• _Assignment_
Search the data for lines holding the word "axis". State how many there are, and nothing else.
◇ ◇ ◇ ◇ ◇
First-principles data

According to r2SCAN meta-GGA, cubic perovskite SrNbO3 [Pm-3m] (fixed BaNbO3 cell) has a mean nearest-neighbour distance of 2.219 angstrom and a mean bond length between the Sr site and its 12 nearest neighbours of 2.899 angstrom.
At the GGA-PBE level, Pt2Ge [P63/mmc] (fixed Co2Ge cell) shows a mean nearest-neighbour distance of 2.374 angstrom and an average distance from the Pt site to the atoms in its nearest-neighbour shell of 2.569 angstrom.
At the GGA-PBEsol level, MnFe3Ni4 [P2/m] (+1.5% biaxial strain in the (001) plane, other dimensions held) shows a mean nearest-neighbour distance of 2.472 angstrom, a shortest Mn–neighbor distance in the first coordination shell of 2.496 angstrom and a maximum distance from Mn to its first-shell neighbors of 2.522 angstrom.
At the GGA-PBEsol level, Sc3RuIr2P3 [Amm2] (+2% biaxial strain parallel to (010), zero out-of-plane strain) shows a mean nearest-neighbour distance of 2.529 angstrom, a shortest P–neighbor distance in the first coordination shell of 2.452 angstrom and a maximum distance from P to its first-shell neighbors of 2.751 angstrom.
According to GGA-PBEsol, HfTiVN3 [I4mm] (+1% biaxial strain parallel to (001), zero out-of-plane strain) has a mean nearest-neighbour distance of 2.058 angstrom, a shortest Ti–neighbor distance in the first coordination shell of 1.995 angstrom and a maximum distance from Ti to its first-shell neighbors of 2.290 angstrom.
According to GGA-PBEsol, a nanosheet of TiReS4 has a mean nearest-neighbour distance of 2.371 angstrom, a vertical distance between the top and bottom atoms of 3.076 angstrom, a lattice parameter a of 3.159 angstrom, a b-axis length of 5.561 angstrom and a mean bond length between the Ti site and its 6 nearest neighbours of 2.403 angstrom.
At the GGA-PBEsol level, a nanosheet of HgTaSeS2 shows a mean nearest-neighbour distance of 2.334 angstrom, a vertical distance between the top and bottom atoms of 5.888 angstrom, a lattice parameter a of 6.205 angstrom, a b-axis length of 6.593 angstrom and a mean bond length between the Ta site and its 3 nearest neighbours of 2.299 angstrom.
At the GGA-PBEsol level, Fe2PdPt [P3m1] (fixed Fe2PdNi cell) shows a mean nearest-neighbour distance of 2.503 angstrom and a mean bond length between the Pt site and its 12 nearest neighbours of 2.619 angstrom.
At the GGA-PBE level, a nanosheet of Sn4STe7 (fixed Mo4STe7 cell) shows a mean nearest-neighbour distance of 2.870 angstrom, a vertical distance between the top and bottom atoms of 16.06 angstrom and a mean bond length between the Sn site and its 8 nearest neighbours of 3.193 angstrom.
According to GGA-PBEsol, Sr3PbO [Pm-3m] (fixed Ba3PbO cell) has a mean nearest-neighbour distance of 2.951 angstrom and a mean bond length between the Sr site and its 2 nearest neighbours of 2.725 angstrom.
At the r2SCAN meta-GGA level, Sc3Y2Al3N8 [Cm] (fixed Sc3In2Al3N8 cell) shows a mean nearest-neighbour distance of 2.059 angstrom and a mean bond length between the Y site and its 6 nearest neighbours of 2.283 angstrom.
According to GGA-PBE, Na2KSe3 [Amm2] (fixed Na2KS3 cell) has a mean nearest-neighbour distance of 2.723 angstrom and an average distance from the Se site to the atoms in its nearest-neighbour shell of 2.442 angstrom.
According to GGA-PBE, Ga5AlAs6 [Cm] (+1.5% biaxial strain parallel to (001), zero out-of-plane strain) has a mean nearest-neighbour distance of 2.507 angstrom, a shortest Al–neighbor distance in the first coordination shell of 2.495 angstrom and a maximum distance from Al to its first-shell neighbors of 2.513 angstrom.
At the GGA-PBEsol level, a nanosheet of NbW3Se8 (fixed NbW3S8 cell) shows a mean nearest-neighbour distance of 2.517 angstrom, a vertical distance between the top and bottom atoms of 3.503 angstrom and a mean bond length between the Se site and its 3 nearest neighbours of 2.523 angstrom.
According to GGA-PBE, Ba2CuS3 [P-6] (fixed Ba2CuSe3 cell) has a mean nearest-neighbour distance of 2.592 angstrom and an average distance from the S site to the atoms in its nearest-neighbour shell of 2.280 angstrom.
According to PBE+D3(BJ), Ga4Se3S [P3m1] (+3.6% shear strain between [11-20] and [0001]) has a mean nearest-neighbour distance of 2.442 angstrom, a shortest Ga–neighbor distance in the first coordination shell of 2.391 angstrom and a maximum distance from Ga to its first-shell neighbors of 2.474 angstrom.
According to GGA-PBEsol, a nanosheet of CdI2 (biaxial strain ε∥ = +1.6%) has a mean nearest-neighbour distance of 2.991 angstrom, a vertical distance between the top and bottom atoms of 3.351 angstrom, a shortest I–neighbor distance in the first coordination shell of 2.991 angstrom and a maximum distance from I to its first-shell neighbors of 2.991 angstrom.
At the GGA-PBE level, Li7Ag2N3 [R-3m] (+1.8% shear strain between [1-100] and [0001]) shows a mean nearest-neighbour distance of 2.058 angstrom, a shortest Ag–neighbor distance in the first coordination shell of 2.097 angstrom and a maximum distance from Ag to its first-shell neighbors of 2.102 angstrom.
According to GGA-PBE, TiGe [P63mc] (fixed SnGe cell) has a mean nearest-neighbour distance of 2.672 angstrom and a mean bond length between the Ti site and its 4 nearest neighbours of 2.690 angstrom.
According to r2SCAN meta-GGA, Hg3SnS2Te2 [P4/mmm] (fixed Pb3SnS2Te2 cell) has a mean nearest-neighbour distance of 2.902 angstrom and a mean bond length between the Hg site and its 6 nearest neighbours of 3.110 angstrom.
According to GGA-PBEsol, BiNiO3 [R3c] (+1.6% biaxial strain in the (0001) plane, other dimensions held) has a mean nearest-neighbour distance of 2.041 angstrom, a shortest Bi–neighbor distance in the first coordination shell of 2.358 angstrom and a maximum distance from Bi to its first-shell neighbors of 2.422 angstrom.
At the GGA-PBEsol level, MgGeN2 [R-3m] (fixed MgSnN2 cell) shows a mean nearest-neighbour distance of 2.194 angstrom and a mean bond length between the Ge site and its 6 nearest neighbours of 2.146 angstrom.
At the GGA-PBE level, rutile-type ZrO2 (fixed SnO2 cell) shows a mean nearest-neighbour distance of 2.086 angstrom and a mean bond length between the Zr site and its 6 nearest neighbours of 2.094 angstrom.
According to DFT-LDA, Li8TiO6 [P63cm] (fixed Li8SiO6 cell) has a mean nearest-neighbour distance of 1.841 angstrom and a mean bond length between the Ti site and its 4 nearest neighbours of 1.789 angstrom.
According to GGA-PBE, CrTaO4 [Cmmm] (-3% biaxial strain parallel to (001), zero out-of-plane strain) has a mean nearest-neighbour distance of 1.946 angstrom, a shortest Ta–neighbor distance in the first coordination shell of 1.944 angstrom and a maximum distance from Ta to its first-shell neighbors of 1.995 angstrom.
According to GGA-PBE, Al3P2As [P3m1] (+1% uniaxial deformation along [0001], cell otherwise fixed) has a mean nearest-neighbour distance of 2.417 angstrom, a shortest P–neighbor distance in the first coordination shell of 2.407 angstrom and a maximum distance from P to its first-shell neighbors of 2.411 angstrom.
At the PBE+D3(BJ) level, PtTe [R-3m] (+2% biaxial strain parallel to (0001), zero out-of-plane strain) shows a mean nearest-neighbour distance of 2.628 angstrom, a shortest Te–neighbor distance in the first coordination shell of 2.628 angstrom and a maximum distance from Te to its first-shell neighbors of 2.628 angstrom.
At the GGA-PBE level, MgCd2Zn5S8 [P3m1] (fixed MgCd2Zn5Se8 cell) shows a mean nearest-neighbour distance of 2.506 angstrom and a mean bond length between the S site and its 4 nearest neighbours of 2.547 angstrom.
According to r2SCAN meta-GGA, Pt4SiPb3 [Pm] (fixed Pt4SiGe3 cell) has a mean nearest-neighbour distance of 2.490 angstrom and a mean bond length between the Pb site and its 8 nearest neighbours of 2.731 angstrom.
At the r2SCAN meta-GGA level, Ta2NbN3 [P3] (-2.4% uniaxial deformation along [11-20], cell otherwise fixed) shows a mean nearest-neighbour distance of 2.065 angstrom, a shortest Nb–neighbor distance in the first coordination shell of 2.025 angstrom and a maximum distance from Nb to its first-shell neighbors of 2.172 angstrom.
At the r2SCAN meta-GGA level, V2Nb3Ta2C7 [R3m] (-3% uniaxial deformation along [0001], cell otherwise fixed) shows a mean nearest-neighbour distance of 2.158 angstrom, a shortest Nb–neighbor distance in the first coordination shell of 2.179 angstrom and a maximum distance from Nb to its first-shell neighbors of 2.230 angstrom.
According to GGA-PBEsol, Bi2O2Te [I4/mmm] (on the lattice of Bi2O2Se) has a mean nearest-neighbour distance of 2.494 angstrom and a mean bond length between the Te site and its 20 nearest neighbours of 3.527 angstrom.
◇ ◇ ◇ ◇ ◇
• _Written answer_
2